Your instructions ▸
Only the lines below starting at the one containing "ML-r2SCAN+U | 6.55 |" and ending at the one containing "RhZr24O47 | P1" belong in the answer, each copied exactly.

Input records ▸

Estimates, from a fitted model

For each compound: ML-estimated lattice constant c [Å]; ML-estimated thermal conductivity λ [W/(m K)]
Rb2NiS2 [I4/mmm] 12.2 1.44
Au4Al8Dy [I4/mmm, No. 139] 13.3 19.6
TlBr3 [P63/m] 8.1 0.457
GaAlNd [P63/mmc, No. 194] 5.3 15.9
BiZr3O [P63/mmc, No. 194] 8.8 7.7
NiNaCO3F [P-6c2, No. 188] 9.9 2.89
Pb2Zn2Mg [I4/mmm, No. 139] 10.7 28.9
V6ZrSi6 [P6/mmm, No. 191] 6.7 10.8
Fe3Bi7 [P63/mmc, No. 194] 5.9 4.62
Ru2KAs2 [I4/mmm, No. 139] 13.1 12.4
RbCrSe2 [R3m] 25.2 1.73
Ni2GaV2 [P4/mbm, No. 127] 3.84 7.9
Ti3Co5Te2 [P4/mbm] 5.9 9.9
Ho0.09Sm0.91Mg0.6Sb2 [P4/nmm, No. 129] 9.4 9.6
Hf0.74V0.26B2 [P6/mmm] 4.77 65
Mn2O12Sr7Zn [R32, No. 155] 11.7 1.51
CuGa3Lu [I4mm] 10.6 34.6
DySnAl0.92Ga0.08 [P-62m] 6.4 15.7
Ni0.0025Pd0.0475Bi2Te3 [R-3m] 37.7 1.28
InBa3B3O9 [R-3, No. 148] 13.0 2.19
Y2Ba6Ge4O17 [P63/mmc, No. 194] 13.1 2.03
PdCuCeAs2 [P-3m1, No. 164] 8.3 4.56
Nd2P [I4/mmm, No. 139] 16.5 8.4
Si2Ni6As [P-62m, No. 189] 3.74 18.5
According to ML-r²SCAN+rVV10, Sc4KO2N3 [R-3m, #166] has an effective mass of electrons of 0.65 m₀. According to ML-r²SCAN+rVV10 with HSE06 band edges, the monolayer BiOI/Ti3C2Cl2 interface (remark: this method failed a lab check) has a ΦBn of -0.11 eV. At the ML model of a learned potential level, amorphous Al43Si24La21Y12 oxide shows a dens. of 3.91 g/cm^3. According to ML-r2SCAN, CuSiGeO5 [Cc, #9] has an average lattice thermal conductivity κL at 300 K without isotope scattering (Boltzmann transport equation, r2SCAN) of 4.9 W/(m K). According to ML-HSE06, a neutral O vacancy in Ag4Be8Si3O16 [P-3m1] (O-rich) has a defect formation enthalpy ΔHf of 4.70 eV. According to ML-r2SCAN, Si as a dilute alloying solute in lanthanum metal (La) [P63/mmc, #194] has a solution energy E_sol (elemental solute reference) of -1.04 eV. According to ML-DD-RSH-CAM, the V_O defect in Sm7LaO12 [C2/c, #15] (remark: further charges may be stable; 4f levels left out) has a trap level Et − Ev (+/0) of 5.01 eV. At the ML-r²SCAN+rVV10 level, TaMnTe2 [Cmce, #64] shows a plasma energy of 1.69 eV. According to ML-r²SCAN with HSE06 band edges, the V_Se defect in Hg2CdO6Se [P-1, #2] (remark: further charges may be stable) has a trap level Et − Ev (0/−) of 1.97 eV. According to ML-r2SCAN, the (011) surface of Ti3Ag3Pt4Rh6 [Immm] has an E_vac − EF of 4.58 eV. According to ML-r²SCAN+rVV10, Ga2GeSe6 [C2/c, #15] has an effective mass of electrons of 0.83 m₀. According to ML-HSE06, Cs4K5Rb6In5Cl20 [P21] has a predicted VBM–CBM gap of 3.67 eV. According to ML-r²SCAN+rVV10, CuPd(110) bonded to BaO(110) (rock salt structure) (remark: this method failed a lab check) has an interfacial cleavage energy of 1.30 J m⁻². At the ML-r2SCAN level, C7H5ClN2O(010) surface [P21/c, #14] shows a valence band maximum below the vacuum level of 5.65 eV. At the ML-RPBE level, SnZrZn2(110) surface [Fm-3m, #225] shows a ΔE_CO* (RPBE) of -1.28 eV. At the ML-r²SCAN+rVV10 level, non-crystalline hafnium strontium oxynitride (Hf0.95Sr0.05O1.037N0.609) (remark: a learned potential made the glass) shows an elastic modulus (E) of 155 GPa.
...
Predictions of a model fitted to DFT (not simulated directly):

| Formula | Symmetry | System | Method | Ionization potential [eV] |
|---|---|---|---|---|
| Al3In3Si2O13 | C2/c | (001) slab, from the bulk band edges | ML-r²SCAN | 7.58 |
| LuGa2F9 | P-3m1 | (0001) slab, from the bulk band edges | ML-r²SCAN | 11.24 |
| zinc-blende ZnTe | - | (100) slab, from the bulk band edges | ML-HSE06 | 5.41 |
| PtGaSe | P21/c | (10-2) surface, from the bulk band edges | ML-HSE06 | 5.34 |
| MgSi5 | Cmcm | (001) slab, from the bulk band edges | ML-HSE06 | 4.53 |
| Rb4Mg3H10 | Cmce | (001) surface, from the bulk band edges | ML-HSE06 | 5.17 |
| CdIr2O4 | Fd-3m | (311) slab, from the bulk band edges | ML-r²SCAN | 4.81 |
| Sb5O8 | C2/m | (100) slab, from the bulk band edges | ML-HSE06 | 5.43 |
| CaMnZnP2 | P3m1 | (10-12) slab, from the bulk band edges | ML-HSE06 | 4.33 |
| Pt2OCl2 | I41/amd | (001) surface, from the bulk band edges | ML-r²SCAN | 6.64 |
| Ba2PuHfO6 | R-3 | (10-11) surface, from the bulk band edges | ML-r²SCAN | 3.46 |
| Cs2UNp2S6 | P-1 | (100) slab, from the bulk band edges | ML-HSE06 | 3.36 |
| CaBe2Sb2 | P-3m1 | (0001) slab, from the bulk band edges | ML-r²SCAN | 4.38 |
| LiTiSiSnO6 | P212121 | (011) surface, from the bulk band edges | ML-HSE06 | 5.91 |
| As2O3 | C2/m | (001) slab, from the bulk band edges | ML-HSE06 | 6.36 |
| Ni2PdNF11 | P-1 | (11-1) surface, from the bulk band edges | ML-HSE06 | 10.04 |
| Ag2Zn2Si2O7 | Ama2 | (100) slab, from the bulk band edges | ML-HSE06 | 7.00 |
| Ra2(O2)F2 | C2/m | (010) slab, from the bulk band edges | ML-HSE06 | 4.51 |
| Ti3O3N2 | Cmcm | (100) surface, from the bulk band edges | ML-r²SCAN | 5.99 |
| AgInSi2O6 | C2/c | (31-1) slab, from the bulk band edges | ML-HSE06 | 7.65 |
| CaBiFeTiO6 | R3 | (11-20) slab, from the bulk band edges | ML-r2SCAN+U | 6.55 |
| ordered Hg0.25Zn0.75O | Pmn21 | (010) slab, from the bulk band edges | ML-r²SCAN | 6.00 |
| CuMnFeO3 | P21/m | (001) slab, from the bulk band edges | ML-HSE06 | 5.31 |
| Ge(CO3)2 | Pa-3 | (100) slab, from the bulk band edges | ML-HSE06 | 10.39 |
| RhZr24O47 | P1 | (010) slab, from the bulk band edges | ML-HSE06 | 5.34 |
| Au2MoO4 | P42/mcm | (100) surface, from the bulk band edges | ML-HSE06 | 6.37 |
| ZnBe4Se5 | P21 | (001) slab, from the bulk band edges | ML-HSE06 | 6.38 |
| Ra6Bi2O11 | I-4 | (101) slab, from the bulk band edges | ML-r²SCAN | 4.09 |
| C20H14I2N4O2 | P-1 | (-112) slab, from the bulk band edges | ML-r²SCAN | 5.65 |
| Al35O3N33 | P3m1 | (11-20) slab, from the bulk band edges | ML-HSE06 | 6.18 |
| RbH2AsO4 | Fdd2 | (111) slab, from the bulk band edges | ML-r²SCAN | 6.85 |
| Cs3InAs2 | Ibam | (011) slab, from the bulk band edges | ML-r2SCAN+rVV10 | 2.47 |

Result ▸
| CaBiFeTiO6 | R3 | (11-20) slab, from the bulk band edges | ML-r2SCAN+U | 6.55 |
| ordered Hg0.25Zn0.75O | Pmn21 | (010) slab, from the bulk band edges | ML-r²SCAN | 6.00 |
| CuMnFeO3 | P21/m | (001) slab, from the bulk band edges | ML-HSE06 | 5.31 |
| Ge(CO3)2 | Pa-3 | (100) slab, from the bulk band edges | ML-HSE06 | 10.39 |
| RhZr24O47 | P1 | (010) slab, from the bulk band edges | ML-HSE06 | 5.34 |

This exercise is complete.